__ABOUT THIS EXERCISE__.
Would it be possible to copy exactly the lines from the one containing "Calculations on Cu2In2Se3S" to the end of the entries, including both and nothing else?

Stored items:
:::::
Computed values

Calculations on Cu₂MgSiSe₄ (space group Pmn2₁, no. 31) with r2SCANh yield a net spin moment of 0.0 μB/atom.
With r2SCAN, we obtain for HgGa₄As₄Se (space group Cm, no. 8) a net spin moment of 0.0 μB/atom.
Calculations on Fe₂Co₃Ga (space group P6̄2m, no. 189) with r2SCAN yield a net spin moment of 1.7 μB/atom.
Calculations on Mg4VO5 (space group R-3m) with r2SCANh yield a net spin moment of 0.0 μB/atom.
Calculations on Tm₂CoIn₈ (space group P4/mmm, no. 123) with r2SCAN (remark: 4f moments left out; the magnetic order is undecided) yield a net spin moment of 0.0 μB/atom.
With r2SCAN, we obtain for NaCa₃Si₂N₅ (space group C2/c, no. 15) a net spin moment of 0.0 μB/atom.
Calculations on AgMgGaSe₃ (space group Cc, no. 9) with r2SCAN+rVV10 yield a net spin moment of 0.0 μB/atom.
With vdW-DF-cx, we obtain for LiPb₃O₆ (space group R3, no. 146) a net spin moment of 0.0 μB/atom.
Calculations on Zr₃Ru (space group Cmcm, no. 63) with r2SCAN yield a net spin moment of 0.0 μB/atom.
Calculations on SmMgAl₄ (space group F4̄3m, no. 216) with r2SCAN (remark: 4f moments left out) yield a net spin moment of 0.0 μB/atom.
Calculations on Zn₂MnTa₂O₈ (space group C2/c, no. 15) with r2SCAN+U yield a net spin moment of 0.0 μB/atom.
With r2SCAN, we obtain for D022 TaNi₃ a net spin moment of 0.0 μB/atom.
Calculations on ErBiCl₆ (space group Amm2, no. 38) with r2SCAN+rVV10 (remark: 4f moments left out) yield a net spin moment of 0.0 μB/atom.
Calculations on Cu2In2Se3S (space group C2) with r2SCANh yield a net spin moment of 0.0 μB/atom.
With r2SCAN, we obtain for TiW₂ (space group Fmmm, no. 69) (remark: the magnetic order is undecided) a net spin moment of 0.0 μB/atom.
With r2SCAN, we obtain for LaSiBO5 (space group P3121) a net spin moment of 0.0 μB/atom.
:::::
__WORKED SOLUTION__.
Calculations on Cu2In2Se3S (space group C2) with r2SCANh yield a net spin moment of 0.0 μB/atom.
With r2SCAN, we obtain for TiW₂ (space group Fmmm, no. 69) (remark: the magnetic order is undecided) a net spin moment of 0.0 μB/atom.
With r2SCAN, we obtain for LaSiBO5 (space group P3121) a net spin moment of 0.0 μB/atom.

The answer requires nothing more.